● Prompt: Return, word for word, the lines of the listing below from the one with "monoclinic ZrO2, interstitial" through the one with "zircon, ZrSiO4, Hf_int, q", and no other lines.

** Opening Supplied data block **

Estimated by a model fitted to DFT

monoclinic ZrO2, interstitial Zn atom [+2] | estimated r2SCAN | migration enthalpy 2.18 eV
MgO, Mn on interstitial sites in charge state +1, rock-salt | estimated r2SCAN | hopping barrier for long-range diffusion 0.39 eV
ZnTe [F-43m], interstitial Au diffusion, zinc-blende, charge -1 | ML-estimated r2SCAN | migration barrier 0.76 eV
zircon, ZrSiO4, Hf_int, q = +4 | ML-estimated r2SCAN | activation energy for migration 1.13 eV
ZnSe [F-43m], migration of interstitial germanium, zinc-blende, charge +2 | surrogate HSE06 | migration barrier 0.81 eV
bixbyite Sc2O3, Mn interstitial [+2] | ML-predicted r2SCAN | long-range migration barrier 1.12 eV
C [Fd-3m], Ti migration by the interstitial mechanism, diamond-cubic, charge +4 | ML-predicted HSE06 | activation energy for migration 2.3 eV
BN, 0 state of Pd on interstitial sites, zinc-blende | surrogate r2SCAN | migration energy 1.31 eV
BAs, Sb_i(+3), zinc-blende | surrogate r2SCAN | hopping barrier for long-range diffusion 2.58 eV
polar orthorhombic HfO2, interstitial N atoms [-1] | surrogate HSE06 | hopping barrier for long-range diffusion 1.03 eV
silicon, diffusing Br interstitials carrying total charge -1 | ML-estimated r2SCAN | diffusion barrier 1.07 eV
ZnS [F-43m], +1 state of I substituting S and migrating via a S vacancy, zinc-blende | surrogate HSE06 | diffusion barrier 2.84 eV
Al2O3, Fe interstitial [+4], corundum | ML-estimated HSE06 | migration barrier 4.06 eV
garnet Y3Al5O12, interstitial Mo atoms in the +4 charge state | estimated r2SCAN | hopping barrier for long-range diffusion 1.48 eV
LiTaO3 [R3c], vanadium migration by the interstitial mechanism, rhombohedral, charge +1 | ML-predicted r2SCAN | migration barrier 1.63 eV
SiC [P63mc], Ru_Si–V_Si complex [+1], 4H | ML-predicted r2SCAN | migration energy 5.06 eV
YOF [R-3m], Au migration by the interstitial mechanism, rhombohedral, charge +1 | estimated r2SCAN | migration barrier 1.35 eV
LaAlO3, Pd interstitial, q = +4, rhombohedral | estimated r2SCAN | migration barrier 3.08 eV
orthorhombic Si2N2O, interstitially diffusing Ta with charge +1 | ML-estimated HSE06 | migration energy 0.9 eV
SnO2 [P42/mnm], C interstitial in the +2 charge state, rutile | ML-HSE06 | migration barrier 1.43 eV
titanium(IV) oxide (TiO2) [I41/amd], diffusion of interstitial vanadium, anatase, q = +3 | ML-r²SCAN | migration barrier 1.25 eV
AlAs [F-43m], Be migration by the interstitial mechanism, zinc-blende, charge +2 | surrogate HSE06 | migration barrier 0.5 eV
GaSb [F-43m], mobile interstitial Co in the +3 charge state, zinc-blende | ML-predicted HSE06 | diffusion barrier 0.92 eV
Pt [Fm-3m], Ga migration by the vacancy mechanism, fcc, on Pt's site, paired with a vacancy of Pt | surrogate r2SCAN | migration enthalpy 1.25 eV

** Closing Supplied data block **

● Solution for this exercise:
monoclinic ZrO2, interstitial Zn atom [+2] | estimated r2SCAN | migration enthalpy 2.18 eV
MgO, Mn on interstitial sites in charge state +1, rock-salt | estimated r2SCAN | hopping barrier for long-range diffusion 0.39 eV
ZnTe [F-43m], interstitial Au diffusion, zinc-blende, charge -1 | ML-estimated r2SCAN | migration barrier 0.76 eV
zircon, ZrSiO4, Hf_int, q = +4 | ML-estimated r2SCAN | activation energy for migration 1.13 eV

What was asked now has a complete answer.